Task item: In the material below, find each line with the string "valence" and copy it.
** Records for this exercise follows **
Formula  Symmetry  Case  Method  Remark  Result
Ga1 Pt4 Sb1  P4/mmm, No. 123  -  ML-r²SCAN  -  plasma frequency 6.69 eV
P63mc AlN(10-10) on P-4m2 Si3Ge(112) [diamond structure (110)]  -  -  ML-r2SCAN+rVV10 with HSE06 band edges  -  valence offset (film less substrate) -2.88 eV
CoSi<sub>2</sub>(110)/1L MoSe<sub>2</sub> junction  -  -  ML-r2SCAN+rVV10  -  unrelaxed work of separation 0.66 J/m²
Al3 Mn1 Ta2  P6<sub>3</sub>/mmc, No. 194  -  ML-r²SCAN  -  estimated band gap 0.00 eV
iridium  Fm-3m, No. 225  dilute solid solution of platinum  ML-r²SCAN  -  heat of solution from its element 0.26 eV
Au2 In1 Tm1(110) slab  Fm-3m, No. 225  -  ML-r²SCAN  -  surface energy 1.06 J/m2
amorphous As57Si10Ge4Te14Se15  -  -  ML-HSE  a learned potential made the glass  estimated gap without tail states 1.70 eV
La1 Te2 Tl1  Fm-3m, No. 225  -  ML-r2SCAN+rVV10  -  hole mass 0.251 m_e
Ba7SrSi8O24  P-1  -  ML-r²SCAN  -  mean linear thermal expansion at 300 K 9.9 ppm/K
germanium(II) telluride  P-6m2, No. 187  interstitial Te (Te<sub>i</sub>) diffusion, path: the easiest  ML-r2SCAN on a learned potential's paths  -  migration barrier 0.11 eV
InSiS3  P-31m  (0001) surface, from the bulk band edges  ML-HSE  -  ionization energy 6.72 eV
Au(110)/1L Bi<sub>2</sub>Te<sub>3</sub> junction  -  -  ML-r2SCAN+rVV10  -  unrelaxed work of separation 0.90 J/m²
Bi8 Ga8 O23  P1, No. 1  -  ML-r2SCAN+rVV10  -  bulk modulus 84 GPa
K<sub>0.5</sub>Ag<sub>0.5</sub>TaO<sub>3</sub>/LaGa<sub>0.25</sub>Sc<sub>0.75</sub>O<sub>3</sub> interface on a (001) Ba<sub>0.5</sub>Pb<sub>0.5</sub>TiO<sub>3</sub> substrate  -  -  an ML model of a dielectric-dependent hybrid with spin–orbit coupling  this method failed a lab check  electron barrier from the first layer into the second 2.73 eV
AlAs0.4375Sb0.5625/InP on GaAs(001)  -  -  ML-HSE06 with spin–orbit coupling  this method failed a lab check  hole barrier from the first layer into the second 0.62 eV
La4 Pd9 Si12 Ti3 Y2  Pmmm, No. 47  -  ML-r²SCAN  -  shear modulus 65 GPa
amorphous Sc0.8Si0.2O1.6 on GaN  -  -  ML-r2SCAN with hybrid band edges  a learned potential made the glass; this method failed a lab check  electron barrier 2.30 eV
As3 Ga3 Ti10  P-62m, No. 189  -  ML-r²SCAN  -  bulk modulus 137 GPa
Li14GaNiPd35  C2/c  -  ML-HSE  -  estimated band gap 0.00 eV
Al<sub>0.3125</sub>Ga<sub>0.6875</sub>Sb/Zn<sub>0.3125</sub>Mg<sub>0.6875</sub>Te interface on a (001) InP<sub>0.75</sub>Sb<sub>0.25</sub> substrate  -  -  ML-HSE06 with spin–orbit coupling  this method failed a lab check  electron barrier from the first layer into the second 0.37 eV
Hf2 Ir1 Sn1  P-4m2, No. 115  -  ML-r²SCAN  -  estimated band gap 0.00 eV
La2 Nb1 O6 V1  P2<sub>1</sub>/c, No. 14  -  ML-r²SCAN  -  shear modulus 67 GPa
EuThSi2O7  C2  Eu vacancy  ML-HSE  further charges may be stable  transition level above valence band (0/-1) 1.03 eV
glassy Se<sub>0.43</sub>S<sub>0.27</sub>La<sub>0.16</sub>Ge<sub>0.14</sub>  -  -  ML-r2SCAN with HSE06's shift  a learned potential made the glass; this method failed a lab check  estimated Tauc gap 2.14 eV
Cl1 H2 Lu1 O2  Pnma, No. 62  -  ML-r2SCAN and r2SCAN+rVV10  -  static permittivity 9.6
Cd3Hf2S7  Pnma  -  ML-r2SCAN+rVV10  -  shear modulus 24.8 GPa
Fm-3m Au(100) on Fddd RuAl2(001)  -  -  ML-r2SCAN+rVV10 with HSE06 band edges  this method failed a lab check  electron barrier 0.82 eV
trigonal SiO<sub>2</sub>(01-11) covered by cubic LiBr(100)  -  -  ML-r2SCAN+rVV10 with HSE06 band edges  -  valence offset (film less substrate) 2.26 eV
glassy Zn<sub>0.62</sub>W<sub>0.22</sub>Al<sub>0.09</sub>Ga<sub>0.07</sub>O<sub>1.52</sub>  -  -  ML-r2SCAN+rVV10  a learned potential made the glass  density 5.75 g/cm³
Li1 Sn1  Cmcm, No. 63  -  ML-r²SCAN  -  plasma frequency 6.26 eV
Cl1 Mn3 O14 P4 Rb1 Tl2  C2/c, No. 15  -  ML-r2SCAN+U  -  mean electron mass 0.94 m_e
a-SiO<sub>2</sub>/(C,Ca)O<sub>x</sub>/a-HfO<sub>2</sub> (C:Ca = 50:50 in the interlayer)  -  -  ML-r²SCAN  a learned potential made the glass; this method failed a lab check; the HfO2 is largely crystalline  threshold shift -0.766 V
** End of Records for this exercise **
Exercise response:
P63mc AlN(10-10) on P-4m2 Si3Ge(112) [diamond structure (110)]  -  -  ML-r2SCAN+rVV10 with HSE06 band edges  -  valence offset (film less substrate) -2.88 eV
EuThSi2O7  C2  Eu vacancy  ML-HSE  further charges may be stable  transition level above valence band (0/-1) 1.03 eV
trigonal SiO<sub>2</sub>(01-11) covered by cubic LiBr(100)  -  -  ML-r2SCAN+rVV10 with HSE06 band edges  -  valence offset (film less substrate) 2.26 eV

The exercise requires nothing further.